**EXERCISE BRIEF**
Output the entries below exactly, from the first line to the line holding "Neural-network predictions for known", both included.

(Collected data)
******************************

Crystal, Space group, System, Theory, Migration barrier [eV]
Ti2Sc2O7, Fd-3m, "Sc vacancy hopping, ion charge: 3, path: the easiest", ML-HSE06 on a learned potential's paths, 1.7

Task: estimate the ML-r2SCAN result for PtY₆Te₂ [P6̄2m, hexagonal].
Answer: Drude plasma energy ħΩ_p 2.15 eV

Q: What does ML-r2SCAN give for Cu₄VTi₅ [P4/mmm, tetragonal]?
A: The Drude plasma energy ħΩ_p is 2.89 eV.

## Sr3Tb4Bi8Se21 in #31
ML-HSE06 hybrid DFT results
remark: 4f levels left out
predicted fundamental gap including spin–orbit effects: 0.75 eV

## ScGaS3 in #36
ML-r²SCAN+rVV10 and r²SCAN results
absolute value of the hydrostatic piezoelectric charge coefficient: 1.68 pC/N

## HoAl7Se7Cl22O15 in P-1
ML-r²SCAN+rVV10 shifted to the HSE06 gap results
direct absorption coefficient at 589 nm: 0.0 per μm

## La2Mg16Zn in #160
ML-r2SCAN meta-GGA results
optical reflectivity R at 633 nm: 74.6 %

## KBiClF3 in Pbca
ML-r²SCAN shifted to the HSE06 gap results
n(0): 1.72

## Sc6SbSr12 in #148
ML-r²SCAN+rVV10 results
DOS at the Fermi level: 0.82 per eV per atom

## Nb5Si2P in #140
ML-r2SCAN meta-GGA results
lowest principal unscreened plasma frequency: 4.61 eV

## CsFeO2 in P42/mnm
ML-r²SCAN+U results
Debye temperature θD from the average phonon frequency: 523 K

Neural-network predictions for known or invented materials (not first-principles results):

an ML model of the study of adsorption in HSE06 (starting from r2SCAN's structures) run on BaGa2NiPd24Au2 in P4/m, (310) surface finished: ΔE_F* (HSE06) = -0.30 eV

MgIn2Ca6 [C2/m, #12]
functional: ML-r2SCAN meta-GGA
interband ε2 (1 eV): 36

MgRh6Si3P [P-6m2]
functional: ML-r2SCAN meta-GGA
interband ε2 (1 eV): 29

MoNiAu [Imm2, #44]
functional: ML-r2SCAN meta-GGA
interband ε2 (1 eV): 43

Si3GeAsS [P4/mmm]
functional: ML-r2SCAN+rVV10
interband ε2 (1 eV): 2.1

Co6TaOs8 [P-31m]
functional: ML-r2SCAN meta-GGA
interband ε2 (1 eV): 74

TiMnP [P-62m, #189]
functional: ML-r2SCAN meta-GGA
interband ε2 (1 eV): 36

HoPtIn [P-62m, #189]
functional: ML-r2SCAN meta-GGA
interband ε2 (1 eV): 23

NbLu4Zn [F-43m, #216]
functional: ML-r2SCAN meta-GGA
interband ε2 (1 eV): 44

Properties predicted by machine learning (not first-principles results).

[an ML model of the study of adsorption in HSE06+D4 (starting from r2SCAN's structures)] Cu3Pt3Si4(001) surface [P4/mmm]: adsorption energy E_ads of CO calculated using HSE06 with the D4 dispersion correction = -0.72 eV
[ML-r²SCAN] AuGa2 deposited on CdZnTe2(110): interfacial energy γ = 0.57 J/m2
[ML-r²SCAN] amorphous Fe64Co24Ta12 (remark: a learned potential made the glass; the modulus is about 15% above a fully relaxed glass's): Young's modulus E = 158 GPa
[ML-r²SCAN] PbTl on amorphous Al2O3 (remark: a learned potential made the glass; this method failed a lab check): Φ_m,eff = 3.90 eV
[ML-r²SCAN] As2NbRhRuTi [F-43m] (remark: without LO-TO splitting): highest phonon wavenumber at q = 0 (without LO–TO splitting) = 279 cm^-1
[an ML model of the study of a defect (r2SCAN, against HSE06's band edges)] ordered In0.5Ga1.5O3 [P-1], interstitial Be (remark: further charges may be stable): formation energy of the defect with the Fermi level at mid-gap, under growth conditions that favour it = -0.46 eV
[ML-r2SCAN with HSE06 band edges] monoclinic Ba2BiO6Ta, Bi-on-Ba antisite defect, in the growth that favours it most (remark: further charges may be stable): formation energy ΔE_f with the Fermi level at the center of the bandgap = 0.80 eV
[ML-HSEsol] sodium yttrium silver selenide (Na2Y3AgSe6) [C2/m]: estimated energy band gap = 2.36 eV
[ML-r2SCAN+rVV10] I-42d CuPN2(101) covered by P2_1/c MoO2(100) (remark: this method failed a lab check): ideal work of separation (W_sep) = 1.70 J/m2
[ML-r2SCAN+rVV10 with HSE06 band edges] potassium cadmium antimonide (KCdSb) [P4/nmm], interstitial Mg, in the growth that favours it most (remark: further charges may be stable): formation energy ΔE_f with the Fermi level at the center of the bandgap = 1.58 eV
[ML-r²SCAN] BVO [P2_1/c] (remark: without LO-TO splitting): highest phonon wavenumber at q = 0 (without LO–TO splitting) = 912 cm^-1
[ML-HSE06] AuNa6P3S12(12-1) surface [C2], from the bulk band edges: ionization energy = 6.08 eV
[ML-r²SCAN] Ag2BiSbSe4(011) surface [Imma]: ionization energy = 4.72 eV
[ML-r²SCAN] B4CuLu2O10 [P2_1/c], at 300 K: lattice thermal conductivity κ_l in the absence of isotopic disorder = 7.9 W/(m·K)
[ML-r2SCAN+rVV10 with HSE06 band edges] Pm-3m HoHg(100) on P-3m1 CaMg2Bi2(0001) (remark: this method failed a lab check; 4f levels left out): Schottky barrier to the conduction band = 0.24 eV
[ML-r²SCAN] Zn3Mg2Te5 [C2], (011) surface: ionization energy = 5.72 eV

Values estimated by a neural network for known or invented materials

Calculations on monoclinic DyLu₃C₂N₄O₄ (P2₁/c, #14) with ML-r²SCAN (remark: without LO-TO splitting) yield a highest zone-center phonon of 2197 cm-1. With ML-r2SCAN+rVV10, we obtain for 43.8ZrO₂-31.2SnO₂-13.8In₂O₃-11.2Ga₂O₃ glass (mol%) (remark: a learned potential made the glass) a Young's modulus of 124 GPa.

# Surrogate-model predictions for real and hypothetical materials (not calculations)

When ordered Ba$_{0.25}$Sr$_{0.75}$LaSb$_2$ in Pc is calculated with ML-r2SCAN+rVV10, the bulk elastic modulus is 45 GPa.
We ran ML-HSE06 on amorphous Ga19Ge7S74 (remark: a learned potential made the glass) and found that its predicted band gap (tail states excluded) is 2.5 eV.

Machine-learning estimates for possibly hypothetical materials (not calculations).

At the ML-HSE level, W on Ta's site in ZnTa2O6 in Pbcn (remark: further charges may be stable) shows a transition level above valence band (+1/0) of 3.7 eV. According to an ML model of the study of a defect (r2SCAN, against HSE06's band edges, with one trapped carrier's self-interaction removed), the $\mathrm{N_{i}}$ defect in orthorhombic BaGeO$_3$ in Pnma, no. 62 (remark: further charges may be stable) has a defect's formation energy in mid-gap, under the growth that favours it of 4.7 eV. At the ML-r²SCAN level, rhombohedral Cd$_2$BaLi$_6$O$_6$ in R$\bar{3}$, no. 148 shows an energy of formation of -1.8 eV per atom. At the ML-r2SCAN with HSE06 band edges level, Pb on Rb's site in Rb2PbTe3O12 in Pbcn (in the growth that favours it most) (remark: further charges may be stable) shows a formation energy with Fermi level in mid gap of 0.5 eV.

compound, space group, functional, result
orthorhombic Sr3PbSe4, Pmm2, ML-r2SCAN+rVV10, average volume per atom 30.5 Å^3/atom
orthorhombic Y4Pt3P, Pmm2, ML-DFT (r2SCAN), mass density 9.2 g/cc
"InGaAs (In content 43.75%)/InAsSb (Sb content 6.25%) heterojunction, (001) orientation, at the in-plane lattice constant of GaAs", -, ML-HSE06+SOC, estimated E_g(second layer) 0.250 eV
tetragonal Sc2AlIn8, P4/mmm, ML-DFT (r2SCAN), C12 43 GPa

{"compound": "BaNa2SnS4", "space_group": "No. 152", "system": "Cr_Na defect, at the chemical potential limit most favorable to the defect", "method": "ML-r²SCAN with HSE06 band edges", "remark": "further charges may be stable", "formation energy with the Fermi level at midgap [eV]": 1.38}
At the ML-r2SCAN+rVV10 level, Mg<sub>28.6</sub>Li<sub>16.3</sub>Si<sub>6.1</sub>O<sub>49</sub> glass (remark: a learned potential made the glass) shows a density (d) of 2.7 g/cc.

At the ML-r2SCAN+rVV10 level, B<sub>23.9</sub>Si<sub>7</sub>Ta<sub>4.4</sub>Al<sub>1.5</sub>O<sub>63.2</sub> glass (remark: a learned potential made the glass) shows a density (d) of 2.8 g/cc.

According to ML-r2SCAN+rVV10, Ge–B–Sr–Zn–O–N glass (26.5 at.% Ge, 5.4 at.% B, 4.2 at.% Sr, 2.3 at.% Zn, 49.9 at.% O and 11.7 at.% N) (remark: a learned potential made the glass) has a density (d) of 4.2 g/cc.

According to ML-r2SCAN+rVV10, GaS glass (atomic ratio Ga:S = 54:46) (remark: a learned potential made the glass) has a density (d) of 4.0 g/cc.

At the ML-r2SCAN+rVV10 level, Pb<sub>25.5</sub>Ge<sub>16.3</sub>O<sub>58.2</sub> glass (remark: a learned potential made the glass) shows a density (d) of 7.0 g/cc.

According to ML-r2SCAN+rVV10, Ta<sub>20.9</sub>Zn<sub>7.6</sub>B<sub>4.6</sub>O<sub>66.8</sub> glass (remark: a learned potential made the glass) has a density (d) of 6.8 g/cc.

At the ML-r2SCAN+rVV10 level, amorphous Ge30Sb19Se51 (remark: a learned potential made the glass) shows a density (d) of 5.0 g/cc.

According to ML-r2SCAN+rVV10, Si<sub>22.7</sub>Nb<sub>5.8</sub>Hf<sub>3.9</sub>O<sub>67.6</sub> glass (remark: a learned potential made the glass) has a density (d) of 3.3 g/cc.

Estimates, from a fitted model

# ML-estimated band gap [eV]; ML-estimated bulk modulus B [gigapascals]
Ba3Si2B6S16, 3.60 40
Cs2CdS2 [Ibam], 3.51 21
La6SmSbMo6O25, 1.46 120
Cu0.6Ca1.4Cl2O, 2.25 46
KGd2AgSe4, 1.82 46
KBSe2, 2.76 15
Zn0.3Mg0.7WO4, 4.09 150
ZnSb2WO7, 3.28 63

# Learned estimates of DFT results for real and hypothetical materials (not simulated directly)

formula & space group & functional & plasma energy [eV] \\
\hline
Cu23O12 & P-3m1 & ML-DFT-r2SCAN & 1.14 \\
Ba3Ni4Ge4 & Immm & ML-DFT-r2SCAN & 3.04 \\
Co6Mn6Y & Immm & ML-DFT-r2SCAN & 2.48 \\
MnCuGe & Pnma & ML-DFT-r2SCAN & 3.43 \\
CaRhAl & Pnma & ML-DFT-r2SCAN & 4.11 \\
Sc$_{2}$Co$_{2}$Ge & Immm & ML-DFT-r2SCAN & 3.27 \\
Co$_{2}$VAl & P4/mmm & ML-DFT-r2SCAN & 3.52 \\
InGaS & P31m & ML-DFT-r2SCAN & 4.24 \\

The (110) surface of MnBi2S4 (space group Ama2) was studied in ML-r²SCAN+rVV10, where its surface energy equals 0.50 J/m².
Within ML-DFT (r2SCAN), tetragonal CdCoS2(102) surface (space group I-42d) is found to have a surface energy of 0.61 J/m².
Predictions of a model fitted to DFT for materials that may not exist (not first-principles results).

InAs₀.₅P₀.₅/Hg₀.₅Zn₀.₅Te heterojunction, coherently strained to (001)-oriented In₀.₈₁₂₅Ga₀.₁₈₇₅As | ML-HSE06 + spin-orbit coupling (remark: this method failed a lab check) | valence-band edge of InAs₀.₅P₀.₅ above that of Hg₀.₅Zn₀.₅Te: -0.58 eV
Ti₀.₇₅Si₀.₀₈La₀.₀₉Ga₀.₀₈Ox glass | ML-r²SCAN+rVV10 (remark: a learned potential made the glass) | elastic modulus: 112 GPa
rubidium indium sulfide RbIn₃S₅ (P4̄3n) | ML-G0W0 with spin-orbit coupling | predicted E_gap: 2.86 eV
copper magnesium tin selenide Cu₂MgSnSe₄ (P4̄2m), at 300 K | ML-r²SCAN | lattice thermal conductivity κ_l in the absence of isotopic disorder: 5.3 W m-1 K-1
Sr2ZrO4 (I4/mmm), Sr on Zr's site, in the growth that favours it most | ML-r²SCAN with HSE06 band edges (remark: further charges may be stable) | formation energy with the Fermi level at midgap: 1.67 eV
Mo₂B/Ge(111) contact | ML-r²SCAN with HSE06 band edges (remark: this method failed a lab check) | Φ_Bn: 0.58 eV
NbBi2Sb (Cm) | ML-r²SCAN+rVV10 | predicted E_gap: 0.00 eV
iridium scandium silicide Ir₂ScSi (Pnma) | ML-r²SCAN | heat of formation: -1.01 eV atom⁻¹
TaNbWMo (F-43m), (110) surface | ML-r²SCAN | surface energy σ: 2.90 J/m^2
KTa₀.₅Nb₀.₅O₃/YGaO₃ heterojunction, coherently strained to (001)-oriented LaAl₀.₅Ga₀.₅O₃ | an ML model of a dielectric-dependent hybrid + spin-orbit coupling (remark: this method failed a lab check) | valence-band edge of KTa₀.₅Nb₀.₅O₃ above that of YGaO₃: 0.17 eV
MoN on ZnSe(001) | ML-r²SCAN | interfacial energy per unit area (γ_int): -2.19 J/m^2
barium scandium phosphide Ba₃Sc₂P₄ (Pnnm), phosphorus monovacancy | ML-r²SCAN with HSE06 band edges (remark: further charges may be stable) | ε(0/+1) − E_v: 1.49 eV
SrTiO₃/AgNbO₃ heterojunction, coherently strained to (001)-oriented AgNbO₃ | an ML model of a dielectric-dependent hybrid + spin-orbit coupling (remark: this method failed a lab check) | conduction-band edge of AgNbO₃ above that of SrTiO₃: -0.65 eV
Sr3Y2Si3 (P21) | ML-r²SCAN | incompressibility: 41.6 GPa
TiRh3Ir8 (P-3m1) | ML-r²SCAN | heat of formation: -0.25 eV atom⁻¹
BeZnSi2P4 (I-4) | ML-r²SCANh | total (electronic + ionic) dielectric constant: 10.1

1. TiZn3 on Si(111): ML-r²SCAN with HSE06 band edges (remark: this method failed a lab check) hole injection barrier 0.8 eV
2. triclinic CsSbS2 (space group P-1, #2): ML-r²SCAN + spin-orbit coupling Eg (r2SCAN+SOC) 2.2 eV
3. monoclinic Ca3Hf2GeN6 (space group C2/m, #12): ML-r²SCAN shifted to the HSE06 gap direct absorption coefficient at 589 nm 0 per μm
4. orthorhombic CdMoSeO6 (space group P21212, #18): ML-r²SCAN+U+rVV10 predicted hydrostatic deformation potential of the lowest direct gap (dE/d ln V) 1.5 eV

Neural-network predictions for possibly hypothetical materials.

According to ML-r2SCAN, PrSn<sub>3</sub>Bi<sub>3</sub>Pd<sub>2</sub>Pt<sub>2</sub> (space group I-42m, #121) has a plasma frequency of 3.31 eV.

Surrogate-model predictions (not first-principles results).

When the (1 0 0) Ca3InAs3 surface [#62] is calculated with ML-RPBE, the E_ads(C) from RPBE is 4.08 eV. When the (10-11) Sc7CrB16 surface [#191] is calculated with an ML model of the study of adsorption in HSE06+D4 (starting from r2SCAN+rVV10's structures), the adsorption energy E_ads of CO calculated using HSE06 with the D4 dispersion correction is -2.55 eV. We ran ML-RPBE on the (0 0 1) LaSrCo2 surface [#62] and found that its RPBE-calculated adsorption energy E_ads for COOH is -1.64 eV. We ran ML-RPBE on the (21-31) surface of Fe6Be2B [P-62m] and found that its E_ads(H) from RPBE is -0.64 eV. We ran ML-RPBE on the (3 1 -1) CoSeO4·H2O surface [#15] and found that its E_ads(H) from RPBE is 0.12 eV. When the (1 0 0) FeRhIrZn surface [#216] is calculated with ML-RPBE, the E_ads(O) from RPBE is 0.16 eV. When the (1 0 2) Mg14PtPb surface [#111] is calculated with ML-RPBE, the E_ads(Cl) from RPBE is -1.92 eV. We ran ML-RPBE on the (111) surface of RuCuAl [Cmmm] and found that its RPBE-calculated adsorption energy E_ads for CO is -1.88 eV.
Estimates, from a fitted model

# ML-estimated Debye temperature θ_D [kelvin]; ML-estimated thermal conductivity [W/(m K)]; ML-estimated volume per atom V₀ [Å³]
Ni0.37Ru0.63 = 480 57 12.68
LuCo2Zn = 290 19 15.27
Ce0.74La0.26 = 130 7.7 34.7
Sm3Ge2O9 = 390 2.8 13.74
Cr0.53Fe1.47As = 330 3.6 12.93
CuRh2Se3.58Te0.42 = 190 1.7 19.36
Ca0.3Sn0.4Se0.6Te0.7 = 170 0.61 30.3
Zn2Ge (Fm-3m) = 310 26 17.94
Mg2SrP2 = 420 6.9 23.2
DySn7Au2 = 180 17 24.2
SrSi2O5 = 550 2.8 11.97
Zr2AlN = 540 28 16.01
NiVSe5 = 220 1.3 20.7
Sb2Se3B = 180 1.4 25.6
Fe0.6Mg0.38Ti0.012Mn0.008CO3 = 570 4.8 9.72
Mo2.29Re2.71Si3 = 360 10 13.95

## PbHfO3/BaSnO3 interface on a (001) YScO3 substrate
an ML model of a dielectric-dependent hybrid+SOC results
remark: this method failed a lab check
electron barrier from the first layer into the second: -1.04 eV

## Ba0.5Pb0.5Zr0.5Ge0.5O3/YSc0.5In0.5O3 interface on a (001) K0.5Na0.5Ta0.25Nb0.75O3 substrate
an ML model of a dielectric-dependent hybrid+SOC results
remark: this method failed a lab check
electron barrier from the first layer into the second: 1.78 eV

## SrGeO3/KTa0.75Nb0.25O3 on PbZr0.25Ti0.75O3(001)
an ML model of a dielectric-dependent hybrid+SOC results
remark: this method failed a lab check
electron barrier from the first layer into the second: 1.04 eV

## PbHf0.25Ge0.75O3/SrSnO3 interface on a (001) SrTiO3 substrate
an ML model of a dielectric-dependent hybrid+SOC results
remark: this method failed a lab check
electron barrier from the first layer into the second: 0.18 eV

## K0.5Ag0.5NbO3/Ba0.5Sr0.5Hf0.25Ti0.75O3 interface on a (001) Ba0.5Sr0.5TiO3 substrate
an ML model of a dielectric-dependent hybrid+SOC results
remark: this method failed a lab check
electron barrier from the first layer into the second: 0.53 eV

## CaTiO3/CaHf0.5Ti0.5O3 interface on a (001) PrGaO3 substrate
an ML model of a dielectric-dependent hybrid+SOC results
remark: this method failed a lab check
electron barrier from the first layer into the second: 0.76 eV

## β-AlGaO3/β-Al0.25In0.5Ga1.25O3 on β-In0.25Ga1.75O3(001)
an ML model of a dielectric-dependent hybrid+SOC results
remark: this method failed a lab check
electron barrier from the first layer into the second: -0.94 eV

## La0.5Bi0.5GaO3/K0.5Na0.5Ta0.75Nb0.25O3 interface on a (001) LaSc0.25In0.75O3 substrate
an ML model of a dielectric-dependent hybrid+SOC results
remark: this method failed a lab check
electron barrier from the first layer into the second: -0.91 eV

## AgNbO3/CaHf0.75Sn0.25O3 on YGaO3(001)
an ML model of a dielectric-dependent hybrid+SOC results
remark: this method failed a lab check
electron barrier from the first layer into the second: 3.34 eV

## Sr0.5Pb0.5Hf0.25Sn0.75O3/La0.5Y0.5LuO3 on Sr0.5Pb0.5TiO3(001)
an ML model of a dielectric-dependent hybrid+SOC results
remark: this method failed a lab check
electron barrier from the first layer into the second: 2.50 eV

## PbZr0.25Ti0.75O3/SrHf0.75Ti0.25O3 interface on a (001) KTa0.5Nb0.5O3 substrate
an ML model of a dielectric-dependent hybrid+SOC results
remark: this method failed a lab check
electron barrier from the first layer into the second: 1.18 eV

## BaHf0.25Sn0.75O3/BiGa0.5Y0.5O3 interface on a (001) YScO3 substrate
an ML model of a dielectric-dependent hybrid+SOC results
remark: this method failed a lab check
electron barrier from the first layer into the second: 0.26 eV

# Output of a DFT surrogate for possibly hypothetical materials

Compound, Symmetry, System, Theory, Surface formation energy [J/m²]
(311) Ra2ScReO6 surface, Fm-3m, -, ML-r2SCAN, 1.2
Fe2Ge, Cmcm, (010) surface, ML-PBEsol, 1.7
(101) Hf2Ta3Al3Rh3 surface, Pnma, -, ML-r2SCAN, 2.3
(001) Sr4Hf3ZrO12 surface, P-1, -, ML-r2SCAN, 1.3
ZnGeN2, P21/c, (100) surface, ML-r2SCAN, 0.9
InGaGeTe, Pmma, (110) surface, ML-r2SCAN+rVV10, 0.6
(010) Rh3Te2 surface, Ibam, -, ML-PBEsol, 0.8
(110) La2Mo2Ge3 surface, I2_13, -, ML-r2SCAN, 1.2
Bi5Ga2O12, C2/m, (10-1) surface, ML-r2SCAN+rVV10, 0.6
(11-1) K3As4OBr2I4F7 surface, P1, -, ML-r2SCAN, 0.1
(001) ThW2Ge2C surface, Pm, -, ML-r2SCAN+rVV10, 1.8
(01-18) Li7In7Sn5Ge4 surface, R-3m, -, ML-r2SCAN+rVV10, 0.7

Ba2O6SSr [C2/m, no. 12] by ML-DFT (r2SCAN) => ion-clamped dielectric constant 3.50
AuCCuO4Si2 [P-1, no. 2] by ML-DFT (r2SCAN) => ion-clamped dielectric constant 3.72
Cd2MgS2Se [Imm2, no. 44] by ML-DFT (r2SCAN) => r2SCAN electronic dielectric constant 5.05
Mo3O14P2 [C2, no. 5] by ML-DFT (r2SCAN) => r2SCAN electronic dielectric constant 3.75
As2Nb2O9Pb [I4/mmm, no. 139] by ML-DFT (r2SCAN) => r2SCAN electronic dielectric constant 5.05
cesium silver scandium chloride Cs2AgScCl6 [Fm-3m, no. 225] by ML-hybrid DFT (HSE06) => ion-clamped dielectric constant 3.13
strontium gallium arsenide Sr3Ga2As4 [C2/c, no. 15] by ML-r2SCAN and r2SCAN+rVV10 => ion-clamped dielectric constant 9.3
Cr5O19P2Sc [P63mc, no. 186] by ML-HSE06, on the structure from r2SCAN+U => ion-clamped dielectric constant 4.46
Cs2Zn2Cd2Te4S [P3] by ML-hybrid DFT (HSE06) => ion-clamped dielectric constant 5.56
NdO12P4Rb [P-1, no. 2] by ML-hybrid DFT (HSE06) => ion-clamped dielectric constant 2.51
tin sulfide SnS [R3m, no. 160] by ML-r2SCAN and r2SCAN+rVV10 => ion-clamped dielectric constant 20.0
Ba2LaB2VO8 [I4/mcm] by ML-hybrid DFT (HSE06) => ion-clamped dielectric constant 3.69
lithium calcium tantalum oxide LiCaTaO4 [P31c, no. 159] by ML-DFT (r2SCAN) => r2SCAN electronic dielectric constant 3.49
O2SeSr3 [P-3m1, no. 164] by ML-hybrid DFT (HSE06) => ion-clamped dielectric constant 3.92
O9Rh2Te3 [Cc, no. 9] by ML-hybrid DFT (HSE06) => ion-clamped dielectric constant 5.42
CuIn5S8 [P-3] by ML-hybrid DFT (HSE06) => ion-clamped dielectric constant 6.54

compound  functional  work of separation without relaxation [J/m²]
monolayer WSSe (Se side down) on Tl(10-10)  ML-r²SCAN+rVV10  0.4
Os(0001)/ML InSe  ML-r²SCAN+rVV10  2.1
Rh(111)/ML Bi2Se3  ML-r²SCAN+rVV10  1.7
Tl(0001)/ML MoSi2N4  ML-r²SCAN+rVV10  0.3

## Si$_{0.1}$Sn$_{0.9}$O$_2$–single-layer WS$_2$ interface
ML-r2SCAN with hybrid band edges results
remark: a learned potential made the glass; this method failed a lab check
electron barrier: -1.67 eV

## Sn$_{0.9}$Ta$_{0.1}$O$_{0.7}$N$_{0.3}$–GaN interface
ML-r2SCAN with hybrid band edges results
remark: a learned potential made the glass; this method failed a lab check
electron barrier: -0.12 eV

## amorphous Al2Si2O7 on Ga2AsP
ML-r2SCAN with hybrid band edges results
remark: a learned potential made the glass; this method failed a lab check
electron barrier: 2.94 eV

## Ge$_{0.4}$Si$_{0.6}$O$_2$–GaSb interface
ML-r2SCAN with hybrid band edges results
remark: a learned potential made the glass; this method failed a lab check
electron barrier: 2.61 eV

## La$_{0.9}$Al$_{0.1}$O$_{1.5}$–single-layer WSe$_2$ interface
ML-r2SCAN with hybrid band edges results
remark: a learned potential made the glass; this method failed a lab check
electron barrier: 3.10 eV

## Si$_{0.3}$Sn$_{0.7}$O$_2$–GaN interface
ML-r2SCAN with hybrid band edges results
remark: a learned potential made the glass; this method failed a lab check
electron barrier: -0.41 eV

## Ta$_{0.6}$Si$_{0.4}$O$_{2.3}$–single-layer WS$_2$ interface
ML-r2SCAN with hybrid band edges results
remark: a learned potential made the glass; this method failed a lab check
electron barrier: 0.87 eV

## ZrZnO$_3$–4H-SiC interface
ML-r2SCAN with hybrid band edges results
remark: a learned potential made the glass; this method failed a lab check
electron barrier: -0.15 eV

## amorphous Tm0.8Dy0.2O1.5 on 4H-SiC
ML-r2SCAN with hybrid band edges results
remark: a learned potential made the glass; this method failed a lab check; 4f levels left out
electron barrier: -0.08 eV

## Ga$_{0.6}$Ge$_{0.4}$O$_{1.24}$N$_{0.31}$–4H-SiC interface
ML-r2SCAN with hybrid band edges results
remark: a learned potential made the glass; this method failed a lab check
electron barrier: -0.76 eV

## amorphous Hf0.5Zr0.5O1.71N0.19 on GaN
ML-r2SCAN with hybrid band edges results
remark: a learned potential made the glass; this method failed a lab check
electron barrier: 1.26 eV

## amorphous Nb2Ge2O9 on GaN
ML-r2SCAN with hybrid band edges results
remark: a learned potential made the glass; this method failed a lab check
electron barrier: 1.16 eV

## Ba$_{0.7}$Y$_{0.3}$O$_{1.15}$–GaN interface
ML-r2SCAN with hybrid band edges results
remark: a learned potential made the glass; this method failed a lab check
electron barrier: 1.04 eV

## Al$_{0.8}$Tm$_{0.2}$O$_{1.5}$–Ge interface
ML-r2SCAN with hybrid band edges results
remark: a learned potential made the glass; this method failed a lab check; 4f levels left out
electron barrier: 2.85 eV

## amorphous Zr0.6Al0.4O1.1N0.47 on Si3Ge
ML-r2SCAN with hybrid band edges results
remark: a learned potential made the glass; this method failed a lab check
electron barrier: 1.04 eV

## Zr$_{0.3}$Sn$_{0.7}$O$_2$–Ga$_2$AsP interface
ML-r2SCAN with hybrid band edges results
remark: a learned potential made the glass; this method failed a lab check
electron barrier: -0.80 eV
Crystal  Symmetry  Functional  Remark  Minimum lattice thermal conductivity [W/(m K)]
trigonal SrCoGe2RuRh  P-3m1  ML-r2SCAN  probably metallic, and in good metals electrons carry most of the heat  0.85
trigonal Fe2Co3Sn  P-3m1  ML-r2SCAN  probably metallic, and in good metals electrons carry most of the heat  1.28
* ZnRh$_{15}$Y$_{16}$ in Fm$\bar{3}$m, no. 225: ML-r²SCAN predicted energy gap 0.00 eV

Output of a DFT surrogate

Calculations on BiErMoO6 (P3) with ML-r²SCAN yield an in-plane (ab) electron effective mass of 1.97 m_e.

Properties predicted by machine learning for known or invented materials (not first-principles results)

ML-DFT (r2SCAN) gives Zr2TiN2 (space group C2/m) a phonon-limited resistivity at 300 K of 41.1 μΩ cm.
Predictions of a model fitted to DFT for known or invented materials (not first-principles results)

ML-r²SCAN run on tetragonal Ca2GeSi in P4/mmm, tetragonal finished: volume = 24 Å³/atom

******************************

**ANSWER AREA**
Crystal, Space group, System, Theory, Migration barrier [eV]
Ti2Sc2O7, Fd-3m, "Sc vacancy hopping, ion charge: 3, path: the easiest", ML-HSE06 on a learned potential's paths, 1.7

Task: estimate the ML-r2SCAN result for PtY₆Te₂ [P6̄2m, hexagonal].
Answer: Drude plasma energy ħΩ_p 2.15 eV

Q: What does ML-r2SCAN give for Cu₄VTi₅ [P4/mmm, tetragonal]?
A: The Drude plasma energy ħΩ_p is 2.89 eV.

## Sr3Tb4Bi8Se21 in #31
ML-HSE06 hybrid DFT results
remark: 4f levels left out
predicted fundamental gap including spin–orbit effects: 0.75 eV

## ScGaS3 in #36
ML-r²SCAN+rVV10 and r²SCAN results
absolute value of the hydrostatic piezoelectric charge coefficient: 1.68 pC/N

## HoAl7Se7Cl22O15 in P-1
ML-r²SCAN+rVV10 shifted to the HSE06 gap results
direct absorption coefficient at 589 nm: 0.0 per μm

## La2Mg16Zn in #160
ML-r2SCAN meta-GGA results
optical reflectivity R at 633 nm: 74.6 %

## KBiClF3 in Pbca
ML-r²SCAN shifted to the HSE06 gap results
n(0): 1.72

## Sc6SbSr12 in #148
ML-r²SCAN+rVV10 results
DOS at the Fermi level: 0.82 per eV per atom

## Nb5Si2P in #140
ML-r2SCAN meta-GGA results
lowest principal unscreened plasma frequency: 4.61 eV

## CsFeO2 in P42/mnm
ML-r²SCAN+U results
Debye temperature θD from the average phonon frequency: 523 K

Neural-network predictions for known or invented materials (not first-principles results):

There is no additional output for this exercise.